In the data below, find each line carrying the string "type" and copy it out.

Top of INPUT DATA

Simulation summary

| compound | symmetry | case | method | conduction-band conductivity mass m*σ based on HSE06 band energies [m0] |
|---|---|---|---|---|
| CdI2-type germanium disulfide | - | carriers: electrons | a thermal average over PBEsol's bands (fitted to HSE06's) | 0.384 |
| MgZn3Se4 | I-42m | - | a thermal average over PBEsol's bands (fitted to HSE06's) | 0.163 |
| GaO (gallium monoxide) | #61 | carriers: electrons | a thermal average over PBEsol's bands (fitted to HSE06's) | 0.280 |
| luzonite-type Ga0.75Al0.25As | - | - | a thermal average over PBEsol's bands (fitted to HSE06's) | 0.100 |
| Ba2Pd(PO4)2 | #12 | - | a thermal average over PBEsol's bands (fitted to HSE06's) | 2.294 |
| Pr(SH)2Br | P21/m | - | a thermal average over PBEsol's bands (fitted to HSE06's) | 0.700 |
| Zn4SiO6 | P3 | carriers: electrons | a thermal average over PBEsol's bands (fitted to HSE06's) | 0.354 |
| zinc-blende GeSi | F-43m | - | a thermal average over PBEsol's bands (fitted to HSE06's) | 0.283 |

Bottom of INPUT DATA

# [EXERCISE SOLUTION]
| CdI2-type germanium disulfide | - | carriers: electrons | a thermal average over PBEsol's bands (fitted to HSE06's) | 0.384 |
| luzonite-type Ga0.75Al0.25As | - | - | a thermal average over PBEsol's bands (fitted to HSE06's) | 0.100 |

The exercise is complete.